EXERCISE DETAILS:
Using the string "method" as the key, pull each matching line out of the records below.

### DATA TO EXAMINE

crystal & symmetry & theory & plasma energy ħω_p [eV] \\
\hline
Mg12TeSe2 & I4/m & ML-DFT-r2SCAN & 4.14 \\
At the ML-r2SCAN+rVV10 level, 1L-SnO contacted by NiAl(110) shows an unrelaxed interfacial cleavage energy of 1.15 J/m².
According to ML-r2SCAN+rVV10, orthorhombic GaBeAsTe (Pmn2₁) has a K_0 of 66 GPa.
At the ML-r2SCAN meta-GGA level, melilite-type MgBa₂Ge₂O₇ shows an effective mass of electrons of 0.43 m₀.
According to ML-r2SCAN meta-GGA, SrCu6O8 (Fm-3m) has a predicted band gap of 0.00 eV.
According to ML-r2SCAN+rVV10, triclinic Ta₂Se₃S₆ (P1̄) (remark: without LO-TO splitting) has an ω_max(Γ) of 474 cm⁻¹.
At the ML-r2SCAN meta-GGA level, an amorphous SiO₂–HfO₂ dielectric stack whose V–Ta–O interlayer contains 10.9×10¹⁴ cations per square centimetre (50% V and 50% Ta) (remark: a learned potential made the glass; this method failed a lab check; the HfO2 is largely crystalline) shows a threshold voltage shift of -0.289 V.
At the ML-r2SCAN+rVV10 level, amorphous 65.1ZnO-16.3In₂O₃-18.6SnO₂ (mol%) (remark: a learned potential made the glass) shows a mass density (ρ) of 6.25 g/cc.
According to ML-r2SCAN meta-GGA, Hf₈₆B₁₂Co₂ metallic glass (remark: a learned potential made the glass) has an energy of formation of 0.00 eV per atom.
According to ML-r2SCAN meta-GGA, a neutral Al vacancy defect in tetragonal Zn₂AlGe₂ (I4/mmm) (Al-rich chemical potentials) has a formation enthalpy of 0.26 eV.
According to ML-r2SCAN+rVV10, the orthorhombic ZnCaNI(101) surface (Pbca) has an IP of 4.51 eV.
According to ML-rev-vdW-DF2, rhombohedral Pt₄Zn₃AlBa₈ (R3m) has a predicted band gap of 0.00 eV.
According to ML-r2SCAN with HSE06's shift, amorphous 71SiO₂–19.7TiO₂–9.3Y₂O₃ (mol%) (remark: a learned potential made the glass; this method failed a lab check) has a predicted E_g (Tauc) of 4.66 eV.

######

RESPONSE BOX:
At the ML-r2SCAN meta-GGA level, an amorphous SiO₂–HfO₂ dielectric stack whose V–Ta–O interlayer contains 10.9×10¹⁴ cations per square centimetre (50% V and 50% Ta) (remark: a learned potential made the glass; this method failed a lab check; the HfO2 is largely crystalline) shows a threshold voltage shift of -0.289 V.
According to ML-r2SCAN with HSE06's shift, amorphous 71SiO₂–19.7TiO₂–9.3Y₂O₃ (mol%) (remark: a learned potential made the glass; this method failed a lab check) has a predicted E_g (Tauc) of 4.66 eV.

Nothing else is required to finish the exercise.